What is needed — Write only the number of lines in the data that include the word "type".

Saved entries
========================================

First-principles data

Q: What does r2SCAN+rVV10 give for cubic ZrO2(110) with a SiSe2(010) overlayer?
A: The separation work is 0.328 J m-2, the shortest interfacial contact distance is 2.87 Å and the interface dipole potential step ΔV is -0.416 eV.

Q: What does r2SCAN+rVV10 with HSE06 band edges give for Pt(111)/Na2Se(110), lattice match 3 (remark: this method failed a lab check: a barrier's change between two metals on one substrate)?
A: The E_c − E_F at the interface is 0.874 eV and the E_F − E_v at the interface is 2.07 eV.

Q: What does r2SCAN+rVV10 give for Pnnm CuSe2(101) on Pnma SrNbO3(010)?
A: The separation work is 1.84 J m-2, the shortest interfacial contact distance is 3.00 Å and the V_CPD is 2.91 eV.

Q: What does a dielectric-dependent hybrid + SOC give for a BaSnO3/BaxSr1−xHfO3 (x = 0.5) heterostructure, strained to LaInO3 (001)?
A: The valence band offset E_v(BaSnO3) − E_v(Ba0.5Sr0.5HfO3) is -0.0728 eV, the theoretical energy gap of BaSnO3 is 3.04 eV and the theoretical energy gap of Ba0.5Sr0.5HfO3 is 6.00 eV.

Q: What does r2SCAN+rVV10 with HSE06 band edges give for the MoTeS/PdSe2 vdW heterojunction (remark: this method failed a lab check: barrier for holes)?
A: The valence band offset E_v(PdSe2) − E_v(MoTeS) is 0.200 eV.

Q: What does r2SCAN+rVV10 give for KNbO3(100) with a Pt(100) overlayer, lattice match 2 (remark: this method failed a lab check: work of separation)?
A: The separation work is 0.635 J m-2.

Q: What does r2SCAN+rVV10 with HSE06 band edges give for Ca3SnO(100) deposited on CaO(100)?
A: The valence band offset E_v(Ca3SnO) − E_v(CaO) is 4.52 eV and the conduction band offset E_c(Ca3SnO) − E_c(CaO) is -0.549 eV.

Q: What does r2SCAN+rVV10 with HSE06 band edges give for I-43m Li3NbO4(100) on Fd-3m Ge(100), fit 2?
A: The valence band offset E_v(Li3NbO4) − E_v(Ge) is -4.01 eV and the conduction band offset E_c(Li3NbO4) − E_c(Ge) is 0.807 eV.

Q: What does HSE06 with r2SCAN's spin-orbit shift give for the MoTe2/BiClTe vdW heterojunction?
A: The theoretical energy gap of BiClTe is 1.54 eV and the theoretical energy gap of MoTe2 is 1.37 eV.

Q: What does r2SCAN+rVV10 with HSE06 band edges give for the CH/SiH vdW heterojunction?
A: The conduction band offset E_c(CH) − E_c(SiH) is 1.61 eV.

Q: What does r2SCAN+rVV10 give for Mn2Au(103) with a CoSi2(111) overlayer?
A: The separation work is 3.07 J m-2, the shortest interfacial contact distance is 2.38 Å and the V_CPD is 0.763 eV.

Q: What does r2SCAN+rVV10 with HSE06 band edges give for K(100)/orthorhombic perovskite BaTiO3(100) (remark: this method failed a lab check: a barrier's change between two metals on one substrate)?
A: The E_c − E_F at the interface is 0.157 eV and the E_F − E_v at the interface is 3.36 eV.

Q: What does r2SCAN+rVV10 with HSE06 band edges give for Zn(0001) on top of thortveitite-structured Y2Si2O7(110)?
A: The E_c − E_F at the interface is 2.32 eV.

Q: What does r2SCAN+rVV10 give for P4/mmm MnPt(110) on Ibam Na3AgO2(001) (remark: this method failed a lab check: work of separation)?
A: The separation work is 1.21 J m-2.

Task: estimate the dielectric-dependent PBE0 result for a film of a-Zr0.6Al0.4O1.8 on GaN (remark: a learned potential made the glass).
Answer: theoretical E_g (insulator) 6.08 eV

Task: estimate the r2SCAN+rVV10 result for AlAs(110) with a MgSe(100) overlayer.
Answer: separation work 0.722 J m-2, shortest interfacial contact distance 2.60 Å and interface dipole potential step ΔV -1.53 eV

Q: What does r2SCAN+rVV10 with HSE06 band edges give for MoP(10-10)/polar orthorhombic ZrO2(100) (remark: this method failed a lab check: a barrier's change between two metals on one substrate)?
A: The E_c − E_F at the interface is 1.49 eV and the E_F − E_v at the interface is 4.01 eV.

Q: What does r2SCAN+rVV10 with HSE06 band edges give for RuP2(010) deposited on ZnO(11-20)?
A: The valence band offset E_v(RuP2) − E_v(ZnO) is 1.55 eV and the conduction band offset E_c(RuP2) − E_c(ZnO) is 0.0698 eV.

Q: What does r2SCAN+rVV10 with HSE06 band edges give for PtS2(0001) deposited on GaAsO4(0001)?
A: The valence band offset E_v(PtS2) − E_v(GaAsO4) is 2.42 eV and the conduction band offset E_c(PtS2) − E_c(GaAsO4) is -1.69 eV.

Task: estimate the r2SCAN+rVV10 result for ML MoTe2 on a TiTe2 electrode.
Answer: work of adhesion W_adh for rigid separation 0.281 J m-2, interface distance d 3.76 Å, contact work function 5.02 eV and sheet-induced vacuum level shift -0.185 eV

Task: estimate the HSE06 + SOC result for a MgxZn1−xO (x = 0.3125)/ZnO heterostructure, strained to ZnO (10−10).
Answer: conduction band offset E_c(ZnO) − E_c(Mg0.3125Zn0.6875O) -0.402 eV, theoretical energy gap of Mg0.3125Zn0.6875O 3.12 eV and theoretical energy gap of ZnO 2.47 eV

Q: What does r2SCAN+rVV10 give for GaP(110) with a CdZnTe2(100) [zincblende (110)] overlayer?
A: The separation work is 0.526 J m-2, the shortest interfacial contact distance is 2.49 Å and the interface dipole potential step ΔV is -0.303 eV.

Q: What does r2SCAN+rVV10 give for P63/mmc TaS2(0001) on Fm-3m CeO2(111) (remark: this method failed a lab check: work of separation)?
A: The separation work is 0.374 J m-2.

Q: What does r2SCAN+rVV10 with HSE06 band edges give for RuO2(100)/rhombohedral BaTiO3(11-20) (remark: this method failed a lab check: a barrier's change between two metals on one substrate)?
A: The E_c − E_F at the interface is 1.37 eV and the E_F − E_v at the interface is 2.30 eV.

Q: What does r2SCAN+rVV10 give for P-3m1 PtTe2(0001) on Fm-3m Au(111), fit 2?
A: The separation work is 1.07 J m-2, the shortest interfacial contact distance is 2.71 Å and the V_CPD is -0.772 eV.

Task: estimate the r2SCAN+rVV10 result for BaZnOS(010) with a Ta(110) overlayer.
Answer: shortest interfacial contact distance 2.42 Å and interface dipole potential step ΔV 1.66 eV

Task: estimate the r2SCAN result for Y12Mn5C15 (space group P-62m, #189).
Answer: E_form -0.44 eV per atom

Task: estimate the r2SCAN+rVV10 result for triclinic HfZrO4(101) [baddeleyite (-101)] with a TaGe2(10-10) overlayer (remark: this method failed a lab check: work of separation).
Answer: separation work 1.90 J m-2

Task: estimate the r2SCAN+rVV10 with HSE06 band edges result for Au(100)/Pr2O2Se(0001) (remark: this method failed a lab check: a barrier's change between two metals on one substrate; 4f levels left out).
Answer: E_c − E_F at the interface 2.03 eV and E_F − E_v at the interface 0.976 eV

Q: What does r2SCAN+rVV10 give for R-3m BaNiF6(10-10) on P63mc CdSe(11-20)?
A: The separation work is 0.871 J m-2, the shortest interfacial contact distance is 2.15 Å and the interface dipole potential step ΔV is 1.40 eV.

Q: What does r2SCAN give for Hf (space group Fm-3m)?
A: The magnetic moment is 0.00 μB/atom.

Task: estimate the r2SCAN+rVV10 with HSE06 band edges result for RbLaO2(0001) deposited on BaF2(111).
Answer: valence band offset E_v(RbLaO2) − E_v(BaF2) 6.54 eV and conduction band offset E_c(RbLaO2) − E_c(BaF2) 2.45 eV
{"formula": "Zn2Al3", "sg": "P-3m1", "case": "(10-10) slab, 9.7 Å film", "xc": "HSE06", "remark": "doubtful", "average DOS within approximately ±0.2 eV of the Fermi level [states/eV per atom]": 0.317}
{"formula": "Be2SnSiP4", "sg": "I-4", "xc": "PBEsol", "lowest q = 0 optical phonon frequency ν_opt (minus sign if imaginary) [cm^-1]": 127.5}
{"formula": "K2CaSnO4", "sg": "P2/m", "case": "neutral K-on-Ca antisite defect (K_Ca), 32-atom cell, from the pure elements", "xc": "LDA", "remark": "doubtful: it includes the strain energy of another functional's geometry", "defect formation energy [eV]": 5.35}
{"formula": "Zr2AlN", "sg": "R-3m", "case": "neutral Al-on-Zr antisite defect (Al_Zr), 52-atom cell", "xc": "HSE06", "average DOS within approximately ±0.4 eV of the Fermi level [states/eV per atom]": 0.313}
{"formula": "Mn2CoNi5", "sg": "P4/mmm", "case": "Mo atom occupying a Mn lattice site (Mo_Mn) (next to 12 Ni), 1 in 8", "xc": "r2SCAN", "substitution energy E_sub [eV]": 1.04}
{"formula": "In8TeS2Se5", "sg": "Pm", "xc": "rVV10", "formation energy from the elements [eV/atom]": -0.48}
{"formula": "U2N2Te", "sg": "I4/mmm", "case": "(101) surface, 3.7 Å film", "xc": "PBEsol", "net magnetic moment μ [μ_B/atom]": 0.80}
{"formula": "Ca2TeF2", "sg": "Fmmm", "xc": "DD-PBE0", "theoretical band gap [eV]": 2.60}
{"formula": "Mg2CdZnS3Te", "sg": "Pm", "xc": "PBEsol", "polycrystalline transverse sound velocity [km s⁻¹]": 2.150, "Debye temperature derived from elastic moduli [K]": 248.3, "hole effective mass m_h* harmonically averaged over directions [m₀]": 0.372}
{"formula": "RbCdInIBr5", "sg": "P1", "xc": "MACE-MPA-0+D3(BJ) (machine-learned potential)", "Debye temperature derived from elastic moduli [K]": 104.7}
{"formula": "Sc5Si2Sb", "sg": "Fmmm", "case": "Ta atom occupying a Sc lattice site (Ta_Sc) (4-fold site), 1 in 20", "xc": "r²SCAN+SOC", "average DOS within approximately ±0.4 eV of the Fermi level [states/eV per atom]": 1.076}
{"formula": "LaY14Zr", "sg": "P4/mmm", "case": "neutral native Zr interstitial (Zr_i), 32-atom cell", "xc": "r2SCAN", "maximum atomic displacement in the host lattice [Å]": 2.084}
{"formula": "RhZn8", "sg": "I4/mmm", "xc": "PBEsol", "theoretical band gap [eV]": 0.00}
{"formula": "NiAs-type MgSe", "xc": "LDA", "remark": "doubtful: it includes the strain energy of another functional's geometry", "formation energy from the elements [eV/atom]": -1.28, "observed": "MgSe (rocksalt, Fm-3m): formation enthalpy -272.3 kJ/mol (298 K)"}
{"formula": "SrPtCuAl5", "sg": "Imm2", "case": "neutral native Al interstitial (Al_i), 32-atom cell", "xc": "vdW-DF3-opt1", "average DOS within approximately ±0.4 eV of the Fermi level [states/eV per atom]": 0.302}
{"formula": "Hg2Zn3S4Se", "sg": "I-4m2", "case": "neutral Zn-on-Hg antisite defect (Zn_Hg), 30-atom cell", "xc": "HSE06", "mean radial displacement of the defect's first coordination shell (positive outward) [Å]": -0.170, "maximum atomic displacement in the host lattice [Å]": 0.171}
{"formula": "Ti2RuAl3", "sg": "P6_3/mmc", "case": "(10-10) slab, 8.8 Å film", "xc": "HSE06", "average DOS within approximately ±0.2 eV of the Fermi level [states/eV per atom]": 0.701}
{"formula": "Sn3Si5", "sg": "Pm", "case": "neutral Si vacancy (V_Si) (site 2 of 5), 32-atom cell, Sn-rich", "xc": "HSE06", "remark": "doubtful: it includes the strain energy of another functional's geometry", "defect formation energy [eV]": 2.46}
{"formula": "YTiO3", "sg": "R3c", "xc": "PBEsol", "formation energy from the elements [eV/atom]": -3.28}
{"formula": "wolframite-type InVO4", "sg": "P2/c", "case": "(001) slab, 9.8 Å film", "xc": "rSCAN", "IP [eV]": 7.14}
{"formula": "LuH2O2Cl", "sg": "P2_1/m", "case": "(010) slab, 6.9 Å film", "xc": "HSE06", "theoretical band gap [eV]": 5.95}
{"formula": "Nb5S4", "sg": "I4/m", "case": "(101) surface, 6.2 Å film", "xc": "r2SCAN", "nearest-neighbor distance averaged over all atoms [Å]": 2.473, "extent of the slab's atomic coordinates along the surface normal [Å]": 4.959, "shortest nearest-neighbor distance [Å]": 2.402}
{"formula": "Li2SnGeS4", "sg": "Cm", "case": "Sb atom occupying a Ge lattice site (Sb_Ge), 1 in 4", "xc": "HSE06", "theoretical gap between the highest occupied and lowest unoccupied levels [eV]": 0.856, "total magnetic moment per cell [μ_B]": 1, "highest spin magnetic moment among all atomic sites [μ_B]": 0.238}
{"formula": "ErPdAsP", "sg": "P4/nmm", "xc": "HSE06", "theoretical band gap [eV]": 0.00}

========================================

Your solution — 2